YOUR TASK = In the entries below, the line with "Cu 2.655 7.662 7.439" marks the start. Return it and every following line exactly, ending with the last.

DATASET EXCERPTS =
Relaxed structures from a DFT study of 2,3-dimethyl-1,3-butadiene adsorbed on bare Cu(111)

They can include metastable forms and reference structures, such as a clean host or a free molecule. Learned potentials proposed many of the starting structures, and made any amorphous part.

A slab (C6Cu64H10), relaxed in r2SCAN+rVV10 with the first 32 atoms held:
80
Lattice="10.07 0 0 -5.035 8.7209 0 0 0 27" pbc="T T F"
Cu 0 1.454 5
Cu 2.518 1.454 5
Cu 5.035 1.454 5
Cu 7.553 1.454 5
Cu -1.259 3.634 5
Cu 1.259 3.634 5
Cu 3.776 3.634 5
Cu 6.294 3.634 5
Cu -2.518 5.814 5
Cu 0 5.814 5
Cu 2.518 5.814 5
Cu 5.035 5.814 5
Cu -3.776 7.994 5
Cu -1.259 7.994 5
Cu 1.259 7.994 5
Cu 3.776 7.994 5
Cu 1.259 0.727 7.056
Cu 3.776 0.727 7.056
Cu 6.294 0.727 7.056
Cu 8.811 0.727 7.056
Cu 0 2.907 7.056
Cu 2.518 2.907 7.056
Cu 5.035 2.907 7.056
Cu 7.553 2.907 7.056
Cu -1.259 5.087 7.056
Cu 1.259 5.087 7.056
Cu 3.776 5.087 7.056
Cu 6.294 5.087 7.056
Cu -2.518 7.267 7.056
Cu 0 7.267 7.056
Cu 2.518 7.267 7.056
Cu 5.035 7.267 7.056
Cu 2.481 0.016 9.085
Cu 4.998 0.026 9.081
Cu 7.525 0.013 9.094
Cu 10.036 0.015 9.094
Cu 1.226 2.203 9.097
Cu 3.742 2.225 9.125
Cu 6.261 2.197 9.083
Cu 8.777 2.197 9.092
Cu -0.023 4.378 9.096
Cu 2.497 4.37 9.109
Cu 7.518 4.38 9.082
Cu 3.756 6.544 9.135
Cu -1.294 6.568 9.072
Cu 1.225 6.563 9.083
Cu 6.244 6.55 9.115
Cu 4.98 4.4 9.166
Cu -0.055 1.474 11.127
Cu 2.462 1.452 11.102
Cu 4.996 1.472 11.106
Cu 7.512 1.47 11.129
Cu -1.297 3.65 11.119
Cu 1.198 3.638 11.144
Cu 6.272 3.637 11.089
Cu -2.522 5.841 11.085
Cu 2.403 5.848 11.088
Cu -0.073 5.85 11.105
Cu -3.807 8.04 11.117
Cu -1.301 8.025 11.121
Cu 1.201 8.031 11.119
Cu 3.725 8.026 11.128
Cu 3.699 3.672 11.278
Cu 5.041 5.884 11.294
C 2.656 4.368 13.092
H 2.322 5.407 13.168
C 4.732 6.464 13.311
H 1.894 3.666 13.423
C 4.001 4.063 13.428
H 3.717 6.835 13.414
C 5.019 5.096 13.485
H 6.779 3.804 13.617
H 5.497 7.171 13.613
H 3.497 2.012 13.835
H 5.235 2.3 13.803
H -2.969 5.526 13.815
C 6.379 4.735 14.024
C 4.276 2.734 14.087
H 6.312 4.617 15.113
H 4.278 2.864 15.177

A slab (C6Cu64H10), relaxed in r2SCAN+rVV10 with the first 32 atoms held:
80
Lattice="10.07 0 0 -5.035 8.7209 0 0 0 27" pbc="T T F"
Cu 0 1.454 5
Cu 2.518 1.454 5
Cu 5.035 1.454 5
Cu 7.553 1.454 5
Cu -1.259 3.634 5
Cu 1.259 3.634 5
Cu 3.776 3.634 5
Cu 6.294 3.634 5
Cu -2.518 5.814 5
Cu 0 5.814 5
Cu 2.518 5.814 5
Cu 5.035 5.814 5
Cu -3.776 7.994 5
Cu -1.259 7.994 5
Cu 1.259 7.994 5
Cu 3.776 7.994 5
Cu 1.259 0.727 7.056
Cu 3.776 0.727 7.056
Cu 6.294 0.727 7.056
Cu 8.811 0.727 7.056
Cu 0 2.907 7.056
Cu 2.518 2.907 7.056
Cu 5.035 2.907 7.056
Cu 7.553 2.907 7.056
Cu -1.259 5.087 7.056
Cu 1.259 5.087 7.056
Cu 3.776 5.087 7.056
Cu 6.294 5.087 7.056
Cu -2.518 7.267 7.056
Cu 0 7.267 7.056
Cu 2.518 7.267 7.056
Cu 5.035 7.267 7.056
Cu 2.484 0.021 9.086
Cu 5.005 0.022 9.081
Cu 7.542 0.005 9.127
Cu 10.02 0.015 9.107
Cu 1.216 2.193 9.1
Cu 3.746 2.199 9.073
Cu 6.254 2.204 9.082
Cu 8.781 2.195 9.099
Cu -0.035 4.383 9.093
Cu 2.484 4.384 9.085
Cu 4.996 4.402 9.113
Cu 7.515 4.383 9.089
Cu -1.302 6.561 9.095
Cu 1.222 6.561 9.084
Cu 6.237 6.562 9.133
Cu 3.765 6.569 9.166
Cu -0.055 1.499 11.148
Cu 2.494 1.501 11.103
Cu 4.988 1.476 11.121
Cu 7.479 1.504 11.104
Cu 3.711 3.627 11.084
Cu 6.253 3.638 11.116
Cu -1.307 3.666 11.128
Cu 1.198 3.661 11.117
Cu -2.556 5.843 11.12
Cu -0.059 5.842 11.129
Cu 2.436 5.833 11.093
Cu -1.29 8.025 11.12
Cu 1.202 8.02 11.107
Cu -3.787 8.077 11.091
Cu 4.999 5.774 11.287
Cu 3.754 8.037 11.277
C 4.957 8.631 13.049
H -4.063 8.343 13.161
C 5.58 5.758 13.321
H -0.25 0.935 13.376
H -3.631 6.41 13.434
C 3.959 7.678 13.409
C 4.272 6.264 13.481
H 5.753 4.735 13.635
H 2.23 5.488 13.577
H 7.564 0.507 13.833
H 3.5 4.285 13.819
H 1.819 7.616 13.84
C 3.222 5.324 14.008
C 2.714 8.184 14.094
H 3.132 5.459 15.093
H 2.85 8.126 15.182

A slab (C6Cu64H10), relaxed in r2SCAN+rVV10 with the first 32 atoms held:
80
Lattice="10.07 0 0 -5.035 8.7209 0 0 0 27" pbc="T T F"
Cu 0 1.454 5
Cu 2.518 1.454 5
Cu 5.035 1.454 5
Cu 7.553 1.454 5
Cu -1.259 3.634 5
Cu 1.259 3.634 5
Cu 3.776 3.634 5
Cu 6.294 3.634 5
Cu -2.518 5.814 5
Cu 0 5.814 5
Cu 2.518 5.814 5
Cu 5.035 5.814 5
Cu -3.776 7.994 5
Cu -1.259 7.994 5
Cu 1.259 7.994 5
Cu 3.776 7.994 5
Cu 1.259 0.727 7.056
Cu 3.776 0.727 7.056
Cu 6.294 0.727 7.056
Cu 8.811 0.727 7.056
Cu 0 2.907 7.056
Cu 2.518 2.907 7.056
Cu 5.035 2.907 7.056
Cu 7.553 2.907 7.056
Cu -1.259 5.087 7.056
Cu 1.259 5.087 7.056
Cu 3.776 5.087 7.056
Cu 6.294 5.087 7.056
Cu -2.518 7.267 7.056
Cu 0 7.267 7.056
Cu 2.518 7.267 7.056
Cu 5.035 7.267 7.056
Cu 2.477 0.017 9.088
Cu 4.995 0.014 9.092
Cu 7.514 0.015 9.089
Cu 10.035 0.024 9.085
Cu 1.216 2.222 9.121
Cu 3.737 2.193 9.086
Cu 6.257 2.2 9.092
Cu 8.778 2.199 9.083
Cu 2.46 4.364 9.121
Cu 4.996 4.384 9.078
Cu 7.515 4.383 9.076
Cu -1.276 6.545 9.126
Cu 1.201 6.554 9.117
Cu 3.742 6.564 9.073
Cu 6.255 6.567 9.074
Cu -0.012 4.399 9.2
Cu -0.068 1.461 11.104
Cu 2.478 1.464 11.119
Cu 4.987 1.481 11.127
Cu 7.493 1.473 11.121
Cu -1.366 3.638 11.071
Cu 3.76 3.647 11.087
Cu 6.227 3.656 11.115
Cu -2.609 5.843 11.085
Cu 4.988 5.843 11.108
Cu 2.501 5.853 11.056
Cu -3.835 8.018 11.119
Cu -1.323 8.039 11.123
Cu 1.213 8.045 11.108
Cu 3.725 8.022 11.117
Cu 1.228 3.616 11.332
Cu -0.074 5.886 11.331
H -1.542 3.559 13.331
H 2.704 5.919 13.325
C 1.156 2.949 13.437
C 0.005 6.529 13.443
H 0.226 2.399 13.503
C 1.194 4.336 13.506
C -0.031 5.142 13.511
H 0.936 7.079 13.505
H 2.052 2.385 13.671
H -0.89 7.091 13.68
H 3.333 4.333 13.767
H -2.17 5.145 13.773
C -1.321 4.472 13.899
C 2.484 5.007 13.894
H 2.421 5.303 14.948
H -1.257 4.176 14.953

A slab (C6Cu64H10), relaxed in r2SCAN+rVV10 with the first 32 atoms held:
80
Lattice="10.07 0 0 -5.035 8.7209 0 0 0 27" pbc="T T F"
Cu 0 1.454 5
Cu 2.518 1.454 5
Cu 5.035 1.454 5
Cu 7.553 1.454 5
Cu -1.259 3.634 5
Cu 1.259 3.634 5
Cu 3.776 3.634 5
Cu 6.294 3.634 5
Cu -2.518 5.814 5
Cu 0 5.814 5
Cu 2.518 5.814 5
Cu 5.035 5.814 5
Cu -3.776 7.994 5
Cu -1.259 7.994 5
Cu 1.259 7.994 5
Cu 3.776 7.994 5
Cu 1.259 0.727 7.056
Cu 3.776 0.727 7.056
Cu 6.294 0.727 7.056
Cu 8.811 0.727 7.056
Cu 0 2.907 7.056
Cu 2.518 2.907 7.056
Cu 5.035 2.907 7.056
Cu 7.553 2.907 7.056
Cu -1.259 5.087 7.056
Cu 1.259 5.087 7.056
Cu 3.776 5.087 7.056
Cu 6.294 5.087 7.056
Cu -2.518 7.267 7.056
Cu 0 7.267 7.056
Cu 2.518 7.267 7.056
Cu 5.035 7.267 7.056
Cu 2.503 0.013 9.126
Cu 7.494 0.012 9.12
Cu 10.036 0.025 9.086
Cu 1.224 2.198 9.082
Cu 3.738 2.199 9.079
Cu 6.261 2.201 9.077
Cu 8.781 2.199 9.076
Cu -0.033 4.378 9.074
Cu 2.478 4.385 9.085
Cu 4.996 4.382 9.091
Cu 7.521 4.381 9.081
Cu -1.3 6.586 9.121
Cu 1.226 6.584 9.117
Cu 3.741 6.566 9.09
Cu 6.255 6.567 9.085
Cu -0.036 8.713 9.197
Cu -0.049 1.491 11.119
Cu 2.459 1.512 11.105
Cu 4.989 1.543 11.07
Cu 7.523 1.515 11.083
Cu -1.309 3.659 11.107
Cu 1.211 3.662 11.119
Cu 3.721 3.676 11.125
Cu 6.246 3.679 11.113
Cu -2.596 5.822 11.089
Cu -0.054 5.808 11.058
Cu 2.484 5.827 11.106
Cu 4.984 5.841 11.129
Cu -3.849 8.02 11.119
Cu 3.747 8.029 11.118
Cu -1.36 8.028 11.331
Cu 1.256 8.027 11.33
H 5.022 1.729 13.371
H -0.068 5.59 13.362
C 1.796 7.631 13.446
C -1.879 8.408 13.448
H 3.142 0.769 13.497
H 1.81 6.549 13.491
C -0.696 7.688 13.521
C 0.615 8.352 13.521
H -2.814 7.913 13.679
H 2.733 8.126 13.676
H 6.719 1.483 13.777
H -1.764 5.835 13.776
C 5.715 1.081 13.92
C -0.759 6.236 13.916
H 5.45 1.163 14.981
H -0.489 6.152 14.976

The free adsorbate (C6H10), relaxed in r2SCAN+rVV10:
16
C6H10
C -1.767 -0.197 -0.883
C -0.683 -0.357 -0.119
C -0.455 -1.615 0.669
C 0.362 0.69 -0.034
C 0.044 1.984 0.057
C 1.791 0.229 -0.028
H -1.9 0.689 -1.489
H -2.538 -0.957 -0.927
H -1.313 -2.281 0.596
H -0.275 -1.39 1.724
H 0.424 -2.154 0.308
H -0.988 2.306 0.104
H 0.811 2.748 0.099
H 2.004 -0.401 -0.896
H 2.474 1.077 -0.038
H 2.009 -0.372 0.858

A slab (C6Cu64H10), relaxed in rev-vdW-DF2 with the first 32 atoms held:
80
Lattice="10.204 0 0 -5.102 8.8369 0 0 0 27.3591" pbc="T T F"
Cu 0 1.473 5.066
Cu 2.551 1.473 5.066
Cu 5.102 1.473 5.066
Cu 7.653 1.473 5.066
Cu -1.276 3.682 5.066
Cu 1.276 3.682 5.066
Cu 3.826 3.682 5.066
Cu 6.378 3.682 5.066
Cu -2.551 5.891 5.066
Cu 0 5.891 5.066
Cu 2.551 5.891 5.066
Cu 5.102 5.891 5.066
Cu -3.826 8.1 5.066
Cu -1.276 8.1 5.066
Cu 1.276 8.1 5.066
Cu 3.826 8.1 5.066
Cu 1.276 0.737 7.15
Cu 3.826 0.737 7.15
Cu 6.378 0.737 7.15
Cu 8.928 0.737 7.15
Cu 0 2.946 7.15
Cu 2.551 2.946 7.15
Cu 5.102 2.946 7.15
Cu 7.653 2.946 7.15
Cu -1.276 5.155 7.15
Cu 1.276 5.155 7.15
Cu 3.826 5.155 7.15
Cu 6.378 5.155 7.15
Cu -2.551 7.364 7.15
Cu 0 7.364 7.15
Cu 2.552 7.364 7.15
Cu 5.102 7.364 7.15
Cu 2.52 0.015 9.203
Cu 5.066 0.02 9.199
Cu 7.623 0.013 9.208
Cu 10.173 0.016 9.21
Cu 1.244 2.227 9.209
Cu 6.344 2.227 9.198
Cu 8.896 2.227 9.209
Cu 3.794 2.252 9.244
Cu -0.027 4.437 9.208
Cu 2.536 4.424 9.236
Cu 7.618 4.437 9.198
Cu -1.31 6.65 9.196
Cu 1.237 6.65 9.192
Cu 3.815 6.636 9.238
Cu 6.326 6.633 9.24
Cu 5.037 4.455 9.304
Cu 5.074 1.474 11.239
Cu 6.362 3.685 11.229
Cu -2.558 5.916 11.235
Cu 2.466 5.941 11.201
Cu -0.049 1.496 11.277
Cu 2.496 1.47 11.253
Cu 7.618 1.489 11.271
Cu -1.309 3.7 11.267
Cu 1.215 3.693 11.261
Cu -0.049 5.919 11.265
Cu -3.855 8.142 11.259
Cu -1.315 8.124 11.271
Cu 1.227 8.128 11.269
Cu 3.783 8.14 11.262
Cu 3.746 3.68 11.478
Cu 5.084 5.957 11.468
C 2.958 3.988 13.51
H 2.422 4.94 13.529
C 4.663 6.416 13.56
H 3.59 6.609 13.606
H 2.349 3.12 13.768
C 4.337 3.932 13.753
H 7.146 4.161 13.831
C 5.177 5.13 13.766
H 5.291 7.27 13.819
H 5.896 2.392 13.878
H 4.234 1.8 14.084
H -3.038 5.923 14.057
C 4.909 2.642 14.292
C 6.596 5.007 14.268
H 5.022 2.723 15.389
H 6.582 4.861 15.363

A slab (C6Cu64H10), relaxed in vdW-DF2 with the first 32 atoms held:
80
Lattice="10.6168 0 0 -5.3084 9.1944 0 0 0 28.4661" pbc="T T F"
Cu 0 1.533 5.271
Cu 2.655 1.533 5.271
Cu 5.308 1.533 5.271
Cu 7.963 1.533 5.271
Cu -1.327 3.831 5.271
Cu 1.327 3.831 5.271
Cu 3.981 3.831 5.271
Cu 6.636 3.831 5.271
Cu -2.655 6.13 5.271
Cu 0 6.13 5.271
Cu 2.655 6.13 5.271
Cu 5.308 6.13 5.271
Cu -3.981 8.428 5.271
Cu -1.327 8.428 5.271
Cu 1.327 8.428 5.271
Cu 3.981 8.428 5.271
Cu 1.327 0.766 7.439
Cu 3.981 0.766 7.439
Cu 6.636 0.766 7.439
Cu 9.289 0.766 7.439
Cu 0 3.065 7.439
Cu 2.655 3.065 7.439
Cu 5.308 3.065 7.439
Cu 7.963 3.065 7.439
Cu -1.327 5.363 7.439
Cu 1.327 5.363 7.439
Cu 3.981 5.363 7.439
Cu 6.636 5.363 7.439
Cu -2.655 7.662 7.439
Cu 0 7.662 7.439
Cu 2.655 7.662 7.439
Cu 5.308 7.662 7.439
Cu 2.632 0.011 9.586
Cu 5.284 0.012 9.587
Cu 7.938 0.011 9.586
Cu 10.593 0.013 9.589
Cu 1.303 2.309 9.586
Cu 3.957 2.314 9.595
Cu 6.612 2.308 9.58
Cu 9.265 2.311 9.587
Cu -0.025 4.612 9.583
Cu 2.632 4.608 9.59
Cu 5.277 4.614 9.603
Cu 7.94 4.611 9.58
Cu -1.35 6.911 9.584
Cu 1.301 6.911 9.582
Cu 3.962 6.908 9.592
Cu 6.609 6.908 9.592
Cu -0.027 1.544 11.747
Cu 2.626 1.538 11.738
Cu 5.288 1.541 11.738
Cu 7.939 1.543 11.743
Cu -1.35 3.843 11.739
Cu 1.291 3.84 11.727
Cu 6.619 3.836 11.711
Cu -2.67 6.143 11.73
Cu -0.025 6.143 11.742
Cu 2.622 6.152 11.717
Cu -4.003 8.444 11.743
Cu -1.35 8.441 11.747
Cu 1.302 8.442 11.747
Cu 3.955 8.445 11.743
Cu 3.945 3.838 11.766
Cu 5.291 6.151 11.767
H 7.174 3.823 14.55
H 2.79 5.265 14.572
H 5.516 2.157 14.902
H 2.356 3.51 14.893
C 3.121 4.275 14.856
H 4.24 6.766 15.02
C 5.239 6.355 15.073
H 6.05 7.071 15.064
C 4.399 4 15.2
C 5.483 5.031 15.195
C 6.917 4.547 15.331
H -3 5.38 15.258
H 3.899 1.93 15.573
C 4.775 2.578 15.589
H 7.08 4.046 16.291
H 5.213 2.541 16.591

The free adsorbate (C6H10), relaxed in rev-vdW-DF2:
16
C6H10
C 1.499 -0.777 0.739
C 0.724 -0.081 -0.115
C 1.334 0.556 -1.337
C -0.724 0.081 0.115
C -1.499 0.779 -0.738
C -1.334 -0.557 1.336
H 1.104 -1.253 1.634
H 2.569 -0.891 0.558
H 2.411 0.357 -1.381
H 1.186 1.646 -1.336
H 0.875 0.17 -2.26
H -1.103 1.254 -1.633
H -2.568 0.893 -0.558
H -0.877 -0.171 2.26
H -2.412 -0.359 1.379
H -1.185 -1.647 1.335

The free adsorbate (C6H10), relaxed in vdW-DF2:
16
C6H10
C 1.508 -0.778 0.738
C 0.729 -0.082 -0.114
C 1.347 0.559 -1.346
C -0.729 0.082 0.114
C -1.508 0.78 -0.737
C -1.347 -0.56 1.345
H 1.125 -1.254 1.628
H 2.57 -0.889 0.558
H 2.417 0.358 -1.386
H 1.204 1.643 -1.345
H 0.893 0.175 -2.264
H -1.124 1.256 -1.627
H -2.569 0.891 -0.557
H -0.894 -0.176 2.263
H -2.417 -0.36 1.385
H -1.203 -1.644 1.344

ANSWER SECTION =
Cu 2.655 7.662 7.439
Cu 5.308 7.662 7.439
Cu 2.632 0.011 9.586
Cu 5.284 0.012 9.587
Cu 7.938 0.011 9.586
Cu 10.593 0.013 9.589
Cu 1.303 2.309 9.586
Cu 3.957 2.314 9.595
Cu 6.612 2.308 9.58
Cu 9.265 2.311 9.587
Cu -0.025 4.612 9.583
Cu 2.632 4.608 9.59
Cu 5.277 4.614 9.603
Cu 7.94 4.611 9.58
Cu -1.35 6.911 9.584
Cu 1.301 6.911 9.582
Cu 3.962 6.908 9.592
Cu 6.609 6.908 9.592
Cu -0.027 1.544 11.747
Cu 2.626 1.538 11.738
Cu 5.288 1.541 11.738
Cu 7.939 1.543 11.743
Cu -1.35 3.843 11.739
Cu 1.291 3.84 11.727
Cu 6.619 3.836 11.711
Cu -2.67 6.143 11.73
Cu -0.025 6.143 11.742
Cu 2.622 6.152 11.717
Cu -4.003 8.444 11.743
Cu -1.35 8.441 11.747
Cu 1.302 8.442 11.747
Cu 3.955 8.445 11.743
Cu 3.945 3.838 11.766
Cu 5.291 6.151 11.767
H 7.174 3.823 14.55
H 2.79 5.265 14.572
H 5.516 2.157 14.902
H 2.356 3.51 14.893
C 3.121 4.275 14.856
H 4.24 6.766 15.02
C 5.239 6.355 15.073
H 6.05 7.071 15.064
C 4.399 4 15.2
C 5.483 5.031 15.195
C 6.917 4.547 15.331
H -3 5.38 15.258
H 3.899 1.93 15.573
C 4.775 2.578 15.589
H 7.08 4.046 16.291
H 5.213 2.541 16.591

The free adsorbate (C6H10), relaxed in rev-vdW-DF2:
16
C6H10
C 1.499 -0.777 0.739
C 0.724 -0.081 -0.115
C 1.334 0.556 -1.337
C -0.724 0.081 0.115
C -1.499 0.779 -0.738
C -1.334 -0.557 1.336
H 1.104 -1.253 1.634
H 2.569 -0.891 0.558
H 2.411 0.357 -1.381
H 1.186 1.646 -1.336
H 0.875 0.17 -2.26
H -1.103 1.254 -1.633
H -2.568 0.893 -0.558
H -0.877 -0.171 2.26
H -2.412 -0.359 1.379
H -1.185 -1.647 1.335

The free adsorbate (C6H10), relaxed in vdW-DF2:
16
C6H10
C 1.508 -0.778 0.738
C 0.729 -0.082 -0.114
C 1.347 0.559 -1.346
C -0.729 0.082 0.114
C -1.508 0.78 -0.737
C -1.347 -0.56 1.345
H 1.125 -1.254 1.628
H 2.57 -0.889 0.558
H 2.417 0.358 -1.386
H 1.204 1.643 -1.345
H 0.893 0.175 -2.264
H -1.124 1.256 -1.627
H -2.569 0.891 -0.557
H -0.894 -0.176 2.263
H -2.417 -0.36 1.385
H -1.203 -1.644 1.344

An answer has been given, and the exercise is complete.